What is required:
Repeat the records below exactly as they appear.

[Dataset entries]

{"compound": "Rb3LaBr6", "space_group": "C2/m", "system": "at the lattice parameters of Rb3LaCl6", "method": "WC", "calculated VBM–CBM gap [eV]": 4.41}
{"compound": "V2Ru2Co3Pt", "space_group": "Fmmm", "method": "r2SCAN", "mass density [g cm⁻³]": 11.46, "avg. NN distance rNN [Å]": 2.550, "a-axis length [Å]": 7.153, "b lattice parameter [Å]": 7.273, "lattice parameter c [Å]": 7.532, "average bond length from Pt to its 12 closest atoms [Å]": 2.588}
{"compound": "SrMg2O3", "space_group": "Immm", "method": "PBEsol", "remark": "without LO-TO splitting", "highest-frequency Γ mode without LO–TO splitting [cm⁻¹]": 557}
{"compound": "PtCuIn4", "space_group": "I422", "method": "LDA", "remark": "doubtful", "density of states within about 0.2 eV of the Fermi energy [states/eV per atom]": 0.393}
{"compound": "BaFeSO6", "space_group": "P312", "method": "PBE0", "calculated VBM–CBM gap [eV]": 3.87}
{"compound": "CsNaS", "space_group": "P-6m2", "method": "PBEsol", "stiffness matrix element C13 [GPa]": 7.36, "stiffness matrix element C33 [GPa]": 31.31, "stiffness matrix element C44 [GPa]": 7.86, "polycrystalline Poisson's ratio ν (Hill average)": 0.290, "longitudinal wave velocity of the polycrystalline aggregate [km s⁻¹]": 3.222, "transverse sound velocity vt of the polycrystalline aggregate [km s⁻¹]": 1.752}
{"compound": "ZrAuCu2", "space_group": "Pmm2", "system": "at the lattice parameters of ZrAuAg2", "method": "optB88-vdW", "density of states within about 0.2 eV of the Fermi energy [states/eV per atom]": 0.615, "Fermi velocity averaged over the Fermi surface [10⁵ m/s]": 4.397}
{"compound": "ordered ZnGe0.5Si0.5Sb2", "space_group": "I-42m", "method": "PET-OMat-S (machine-learned potential)", "mean atomic volume [Å^3/atom]": 29.0}
{"compound": "ordered Mg0.75Zn0.25S0.5Se0.5", "space_group": "R3m", "method": "r2SCAN+D3(BJ)", "calculated lowest direct bandgap [eV]": 2.717}
{"compound": "MgCdSeTe", "space_group": "R3m", "method": "PBEsol", "bulk modulus B [GPa]": 43}
{"compound": "ordered Cd0.875Hg0.125S", "space_group": "P3m1", "method": "Stillinger-Weber (force field)", "remark": "without LO-TO splitting", "highest-frequency Γ mode without LO–TO splitting [cm⁻¹]": 382}
{"compound": "Al4P2AsSb", "space_group": "R3m", "system": "-1.5% biaxial strain in the (0001) plane", "method": "GFN1-xTB (tight binding)", "mean atomic volume [Å^3/atom]": 21.8}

Your response:
{"compound": "Rb3LaBr6", "space_group": "C2/m", "system": "at the lattice parameters of Rb3LaCl6", "method": "WC", "calculated VBM–CBM gap [eV]": 4.41}
{"compound": "V2Ru2Co3Pt", "space_group": "Fmmm", "method": "r2SCAN", "mass density [g cm⁻³]": 11.46, "avg. NN distance rNN [Å]": 2.550, "a-axis length [Å]": 7.153, "b lattice parameter [Å]": 7.273, "lattice parameter c [Å]": 7.532, "average bond length from Pt to its 12 closest atoms [Å]": 2.588}
{"compound": "SrMg2O3", "space_group": "Immm", "method": "PBEsol", "remark": "without LO-TO splitting", "highest-frequency Γ mode without LO–TO splitting [cm⁻¹]": 557}
{"compound": "PtCuIn4", "space_group": "I422", "method": "LDA", "remark": "doubtful", "density of states within about 0.2 eV of the Fermi energy [states/eV per atom]": 0.393}
{"compound": "BaFeSO6", "space_group": "P312", "method": "PBE0", "calculated VBM–CBM gap [eV]": 3.87}
{"compound": "CsNaS", "space_group": "P-6m2", "method": "PBEsol", "stiffness matrix element C13 [GPa]": 7.36, "stiffness matrix element C33 [GPa]": 31.31, "stiffness matrix element C44 [GPa]": 7.86, "polycrystalline Poisson's ratio ν (Hill average)": 0.290, "longitudinal wave velocity of the polycrystalline aggregate [km s⁻¹]": 3.222, "transverse sound velocity vt of the polycrystalline aggregate [km s⁻¹]": 1.752}
{"compound": "ZrAuCu2", "space_group": "Pmm2", "system": "at the lattice parameters of ZrAuAg2", "method": "optB88-vdW", "density of states within about 0.2 eV of the Fermi energy [states/eV per atom]": 0.615, "Fermi velocity averaged over the Fermi surface [10⁵ m/s]": 4.397}
{"compound": "ordered ZnGe0.5Si0.5Sb2", "space_group": "I-42m", "method": "PET-OMat-S (machine-learned potential)", "mean atomic volume [Å^3/atom]": 29.0}
{"compound": "ordered Mg0.75Zn0.25S0.5Se0.5", "space_group": "R3m", "method": "r2SCAN+D3(BJ)", "calculated lowest direct bandgap [eV]": 2.717}
{"compound": "MgCdSeTe", "space_group": "R3m", "method": "PBEsol", "bulk modulus B [GPa]": 43}
{"compound": "ordered Cd0.875Hg0.125S", "space_group": "P3m1", "method": "Stillinger-Weber (force field)", "remark": "without LO-TO splitting", "highest-frequency Γ mode without LO–TO splitting [cm⁻¹]": 382}
{"compound": "Al4P2AsSb", "space_group": "R3m", "system": "-1.5% biaxial strain in the (0001) plane", "method": "GFN1-xTB (tight binding)", "mean atomic volume [Å^3/atom]": 21.8}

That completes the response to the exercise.